**WHAT IS REQUIRED**
Up to and including the line with "is 84.4 kJ/mol.", restate the records below word for word, beginning with their first line.
(PROVIDED RECORDS begins)
Simulation summary

We ran PBE0-D3(BJ) on the gas-phase reaction TaCl4(NHiPr) → TaHCl4 + HN=CMe2 (remark: not checked against measurements; the saddle lies below the separated products) and found that its enthalpy of activation at 298 K (one step) is 153.8 kJ/mol and its activation entropy ΔS‡ at T = 298 K and p = 1 bar for a single step is -11 J/(mol K).
We ran r2SCAN-D4//PBE0-D3(BJ) on the gas-phase reaction Lu(OEt)3 → LuH(OEt)2 + MeCHO (remark: not checked against measurements; the saddle lies below the separated products) and found that its enthalpy of activation at 298 K (one step) is 125.8 kJ/mol.
We ran CCSD(T)//PBE0-D3(BJ) on the gas-phase reaction SiMe2Cl2 + HF → SiMeFCl2 + CH4 (remark: not checked against measurements; the barrier from the reactants' complex may be much higher) and found that its enthalpy of activation, ΔH‡, at T = 298 K for a single step, with separated reactants as the zero of enthalpy is 165.5 kJ/mol.
When the gas-phase reaction BiH2(CF3) → BiH + CHF3 is calculated with r2SCAN-D4//PBE0-D3(BJ) (remark: not checked against measurements; the products need a change of spin), the enthalpy of activation at 298 K (one step) is 156.8 kJ/mol.
We ran ωB97M(2)//PBE0-D3(BJ) on the gas-phase reaction Zn(iPr)Cl → ZnHCl + propene (remark: not checked against measurements) and found that its enthalpy of activation at 298 K (one step) is 219.6 kJ/mol.
We ran ωB97M(2)//PBE0-D3(BJ) on the gas-phase reaction SiMe2(NMe2)2 + H2O → SiMe2(NMe2)(OH) + HNMe2 (remark: not checked against measurements; the barrier from the reactants' complex may be much higher) and found that its enthalpy of activation, ΔH‡, at T = 298 K for a single step, with separated reactants as the zero of enthalpy is 84.4 kJ/mol.
When the gas-phase reaction In(OEt) → InH + MeCHO is calculated with ωB97M(2)//ωB97M-V (remark: not checked against measurements; the saddle lies below the separated products), the enthalpy of activation at 298 K (one step) is 134.2 kJ/mol.
When the gas-phase reaction Al(CH3CH(CH2)CH3)2(CH3) → AlH(CH3CH(CH2)CH3)(CH3) + CH3C(CH2)CH3 is calculated with ωB97M(2)//PBE0-D3(BJ) (remark: the same calculation in ωB97M-V missed its lab check on main-group barriers), the activation enthalpy at 298 K (one step) is 108.7 kJ/mol.
When the gas-phase reaction Mg(OMe)2 + H2O → Mg(OH)(OMe) + MeOH is calculated with ωB97M-V//PBE0-D3(BJ) (remark: not checked against measurements; the saddle lies below the separated products; the reactants first form a complex; the barrier from the reactants' complex may be much higher), the enthalpy of activation, ΔH‡, at T = 298 K for a single step, with separated reactants as the zero of enthalpy is -79.5 kJ/mol, the activation Gibbs energy ΔG‡ at 298 K and 1 bar for a single step, with separated reactants as the zero of energy is -40 kJ/mol, the activation Gibbs energy ΔG‡ at 500 K and 1 bar for a single step, with separated reactants as the zero of energy is -13 kJ/mol and the activation Gibbs energy ΔG‡ at 700 K and 1 bar for a single step, with separated reactants as the zero of energy is 13 kJ/mol.
We ran ωB97M(2)//ωB97M-V on the gas-phase reaction Ti(nPr)4 → TiH(nPr)3 + propene (remark: not checked against measurements; the saddle lies below the separated products) and found that its enthalpy of activation at 298 K (one step) is 109.1 kJ/mol.
We ran CCSD(T)//PBE0-D3(BJ) on the gas-phase reaction AlH2(OiPr) → AlH2(OH) + propene (remark: not checked against measurements) and found that its enthalpy of activation at 298 K (one step) is 265.1 kJ/mol.
When the gas-phase reaction Sn(iPr)(NMe2)3 + HF → Sn(iPr)F(NMe2)2 + HNMe2 is calculated with PBE0-D3(BJ) (remark: not checked against measurements; the reactants first form a complex; the barrier from the reactants' complex may be much higher), the enthalpy of activation, ΔH‡, at T = 298 K for a single step, with separated reactants as the zero of enthalpy is -66.4 kJ/mol and the ΔS^‡ of the elementary step at 298 K and 1 bar, vs. separated reactants is -154 J/(mol K).
When the gas-phase reaction ZnCp2 + H2O → ZnCp(OH) + CpH is calculated with PBE0-D3(BJ) (remark: not checked against measurements; the saddle lies below the separated products; the barrier from the reactants' complex may be much higher), the enthalpy of activation, ΔH‡, at T = 298 K for a single step, with separated reactants as the zero of enthalpy is 10.6 kJ/mol and the ΔS^‡ of the elementary step at 298 K and 1 bar, vs. separated reactants is -166 J/(mol K).
When the gas-phase reaction Al(N(CH3)2)2(acac) → Al(CH3C(O)CHC(CH2)O)(N(CH3)2) + HN(CH3)2 (acac: acetylacetonate) is calculated with RPBE//PBE0-D3(BJ) (remark: the same calculation in ωB97M-V missed its lab check on main-group barriers; the saddle lies below the separated products), the activation enthalpy at 298 K (one step) is 126.7 kJ/mol.
We ran rev-vdW-DF2//PBE0-D3(BJ) on the gas-phase reaction Al(CH3CH(CH3)O)(C2H5)2 → Al(C2H5)2(CH3) + CH3CHO (remark: the same calculation in ωB97M-V missed its lab check on main-group barriers; the saddle lies below the separated products) and found that its activation enthalpy at 298 K (one step) is 138.9 kJ/mol.
When the gas-phase reaction SiI3OH → SiI2O + HI is calculated with CCSD(T)//PBE0-D3(BJ) (remark: the same calculation in ωB97M-V missed its lab check on main-group barriers; the saddle lies below the separated products), the activation enthalpy at 298 K (one step) is 224.0 kJ/mol.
(PROVIDED RECORDS ends)
**THE ANSWER**
Simulation summary

We ran PBE0-D3(BJ) on the gas-phase reaction TaCl4(NHiPr) → TaHCl4 + HN=CMe2 (remark: not checked against measurements; the saddle lies below the separated products) and found that its enthalpy of activation at 298 K (one step) is 153.8 kJ/mol and its activation entropy ΔS‡ at T = 298 K and p = 1 bar for a single step is -11 J/(mol K).
We ran r2SCAN-D4//PBE0-D3(BJ) on the gas-phase reaction Lu(OEt)3 → LuH(OEt)2 + MeCHO (remark: not checked against measurements; the saddle lies below the separated products) and found that its enthalpy of activation at 298 K (one step) is 125.8 kJ/mol.
We ran CCSD(T)//PBE0-D3(BJ) on the gas-phase reaction SiMe2Cl2 + HF → SiMeFCl2 + CH4 (remark: not checked against measurements; the barrier from the reactants' complex may be much higher) and found that its enthalpy of activation, ΔH‡, at T = 298 K for a single step, with separated reactants as the zero of enthalpy is 165.5 kJ/mol.
When the gas-phase reaction BiH2(CF3) → BiH + CHF3 is calculated with r2SCAN-D4//PBE0-D3(BJ) (remark: not checked against measurements; the products need a change of spin), the enthalpy of activation at 298 K (one step) is 156.8 kJ/mol.
We ran ωB97M(2)//PBE0-D3(BJ) on the gas-phase reaction Zn(iPr)Cl → ZnHCl + propene (remark: not checked against measurements) and found that its enthalpy of activation at 298 K (one step) is 219.6 kJ/mol.
We ran ωB97M(2)//PBE0-D3(BJ) on the gas-phase reaction SiMe2(NMe2)2 + H2O → SiMe2(NMe2)(OH) + HNMe2 (remark: not checked against measurements; the barrier from the reactants' complex may be much higher) and found that its enthalpy of activation, ΔH‡, at T = 298 K for a single step, with separated reactants as the zero of enthalpy is 84.4 kJ/mol.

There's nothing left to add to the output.